> [To do]: When a line of the entries contains the word "oxygen", report that line.

> [Dataset records]:
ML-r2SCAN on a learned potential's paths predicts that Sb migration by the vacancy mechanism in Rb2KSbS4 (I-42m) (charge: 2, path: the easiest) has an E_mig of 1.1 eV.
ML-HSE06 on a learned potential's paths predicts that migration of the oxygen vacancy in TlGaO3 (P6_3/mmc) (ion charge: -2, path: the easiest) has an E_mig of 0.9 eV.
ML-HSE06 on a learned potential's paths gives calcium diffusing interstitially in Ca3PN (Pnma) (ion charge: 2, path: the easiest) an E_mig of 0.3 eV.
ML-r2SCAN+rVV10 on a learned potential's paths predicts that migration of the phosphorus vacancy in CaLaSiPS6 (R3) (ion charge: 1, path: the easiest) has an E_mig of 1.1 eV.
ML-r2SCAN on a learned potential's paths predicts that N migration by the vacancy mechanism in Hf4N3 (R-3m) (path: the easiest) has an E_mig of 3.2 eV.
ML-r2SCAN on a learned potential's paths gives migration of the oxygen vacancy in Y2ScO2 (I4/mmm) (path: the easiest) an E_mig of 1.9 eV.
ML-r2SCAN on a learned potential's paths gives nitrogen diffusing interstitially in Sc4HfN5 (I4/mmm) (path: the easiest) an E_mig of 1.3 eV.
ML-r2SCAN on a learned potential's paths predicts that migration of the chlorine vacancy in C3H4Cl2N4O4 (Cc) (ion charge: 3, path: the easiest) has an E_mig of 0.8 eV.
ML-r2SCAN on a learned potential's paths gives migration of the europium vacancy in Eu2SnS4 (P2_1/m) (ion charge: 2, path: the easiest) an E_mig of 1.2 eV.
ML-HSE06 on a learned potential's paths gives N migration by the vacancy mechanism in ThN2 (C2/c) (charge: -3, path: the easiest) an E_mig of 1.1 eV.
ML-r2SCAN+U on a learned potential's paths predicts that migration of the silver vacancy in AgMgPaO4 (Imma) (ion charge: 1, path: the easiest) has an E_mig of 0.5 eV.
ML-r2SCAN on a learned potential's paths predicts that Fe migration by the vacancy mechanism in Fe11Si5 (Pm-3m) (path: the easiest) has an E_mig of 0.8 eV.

> [Solution to this problem]:
ML-HSE06 on a learned potential's paths predicts that migration of the oxygen vacancy in TlGaO3 (P6_3/mmc) (ion charge: -2, path: the easiest) has an E_mig of 0.9 eV.
ML-r2SCAN on a learned potential's paths gives migration of the oxygen vacancy in Y2ScO2 (I4/mmm) (path: the easiest) an E_mig of 1.9 eV.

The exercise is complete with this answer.